**WORK TASK:** When a line of the entries contains "hopping", please list that line.

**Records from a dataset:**
<<<<
Surrogate-model predictions

ordered zincblende Si₀.₅Ge₀.₅, Nb hopping between interstitial positions, net charge 0 by ML-HSE06 -> migration barrier 2.1 eV
3C-SiC, C-vacancy-assisted migration of C-site H, singly positive by estimated r²SCAN -> migration barrier 3.01 eV
corundum Al₂O₃, Pd hopping between interstitial positions, singly positive by ML-estimated r²SCAN -> migration barrier 1.95 eV
MgO (space group Fm-3m), Cl migration by the interstitial mechanism, rock-salt, charge -1 by ML-estimated r²SCAN -> migration barrier 1.63 eV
Wherever a method is named below, the value is a machine-learned estimate of what it would give, not a calculation or measurement. Some random noise has been added.

Result for Ag(001) on baddeleyite-type ZrO2(-111) with Si at a dose of 2.3e14 cm^-2 trapped beneath the film (remark: not checked against measurements), surrogate r2SCAN level, relaxed work of adhesion: 0.6 J/m².
Modelling RuAl(110) on bixbyite-type In2O3(110) with Cr at 0.50 monolayer coverage trapped beneath the film (remark: this method failed a lab check: a work of adhesion's change between two substrates) with surrogate r2SCAN+rVV10, one finds that the separation energy per unit area (after relaxation, impurity kept on the side that minimizes the energy) is about 3.1 J/m2.
Surrogate r2SCAN+rVV10 puts the interfacial work of separation (both surfaces relaxed, impurity retained by the one that binds it more strongly) for MgAl2O4(001) (spinel structure) coated with Ta(110), with 1.2e15 atoms/cm² of H at the boundary (remark: this method failed a lab check: a work of adhesion's change between two substrates) at 0.59 J/m2.
Property: relaxed work of separation; system: an overlayer of Ag(111) on rutile-type OsO2(101) with 10.2 atoms of F per square nanometre at the buried interface (remark: not checked against measurements); surrogate r2SCAN value: 1.78 J/m².
What does surrogate r2SCAN+rVV10 give for the interfacial work of separation of Ag(001) bonded to CuAl2-type Ta2B(101) with a sheet density of 9.2e14 O atoms per cm² in between (remark: this method has passed no lab check, and failed one on pairs that react)? 1.09 J/m2.
System: RuAl(110) in contact with ZrO2(111) (baddeleyite structure) across an interface containing 10.1 atoms of Mg per square nanometre (remark: not checked against measurements); functional: surrogate r2SCAN; relaxed separation work: 1.31 J/m².
The work of separation (relaxed separated slabs minus the joined interface, per unit area, with the impurity on its preferred side) obtained with surrogate r2SCAN+rVV10 for an overlayer of Sn(100) on zircon-type ZrSiO4(101) with 11.3 F atoms per square nanometre at the buried interface (remark: this method failed a lab check: a work of adhesion's change between two substrates) is about 2.06 J/m2.
Surrogate r2SCAN+rVV10 work of separation for an interface holding 0.50 ML of B between CuAu(101) and WO3(001) (monoclinic tungsten trioxide structure) (remark: this method failed a lab check: a work of adhesion's change between two substrates): 1.18 J/m2.
Surrogate r2SCAN+rVV10 predicts the relaxed work of separation (cost per unit area of detaching the film, with the impurity on the more favourable face) for the TiN(001)/baddeleyite-type ZrO2(-111) stack with 1.1e15 atoms/cm² of O between the layers (remark: this method failed a lab check: a work of adhesion's change between two substrates) to be 0.13 J/m2.
In the case of the Os(0001)/Co2Si-type Ni2Si(210) boundary decorated with 1.1e15 O atoms per square centimetre (remark: not checked against measurements), the relaxed work of adhesion from surrogate r2SCAN is 1.0 J/m2.
We consider YVO4(100) (zircon structure) coated with Bi(0001), with B at an areal density of 4.5 nm^-2 at the boundary (remark: not checked against measurements), for which the surrogate r2SCAN work of separation (relaxed separated slabs minus the joined interface, per unit area, with the impurity on its preferred side) is 0.04 J/m2.

Machine-learning estimates, not calculations

{"formula": "4H-SiC", "sg": "P63mc", "case": "1NN complex of a single Li interstitial with substitutional Sc on the Si site", "xc": "ML-HSE06", "remark": "shallow levels aren't counted", "energy of the +1/0 transition above the valence band top [eV]": 0.12}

Machine-learning estimates, not calculations

TiSi (210) covered by α-W (110) / surrogate r2SCAN+rVV10 / ideal work of separation (W_sep) 4.2 J/m²
NbTe2 (20-1) covered by CoGe (100) / surrogate r2SCAN+rVV10 / ideal work of separation (W_sep) 1 J/m²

Surrogate-model predictions

Q: What does surrogate HSE06 give for the vacancy-B pair (V_O–B_Hf) in polar orthorhombic HfO2 (Pca21)?
A: The binding energy for (B_Hf-V_O)^2+ from B_Hf^0 + V_O^2+ (positive if bound) is 1.5 eV.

Calculated results with some random noise added

C-type scandium oxide, vacancy–vacancy complex (VO–VO) | approximate HSE | E_c − ε(4+/3+): 2.89 eV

Surrogate-model predictions

The Pt-on-Si substitution next to the Ni-on-Si substitution in silicon was studied in ML-predicted HSE06 (remark: shallow levels aren't counted), where its energy of the +2/+1 transition below the conduction band bottom equals 1.12 eV.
>>>>
**RESULT:**
ordered zincblende Si₀.₅Ge₀.₅, Nb hopping between interstitial positions, net charge 0 by ML-HSE06 -> migration barrier 2.1 eV
corundum Al₂O₃, Pd hopping between interstitial positions, singly positive by ML-estimated r²SCAN -> migration barrier 1.95 eV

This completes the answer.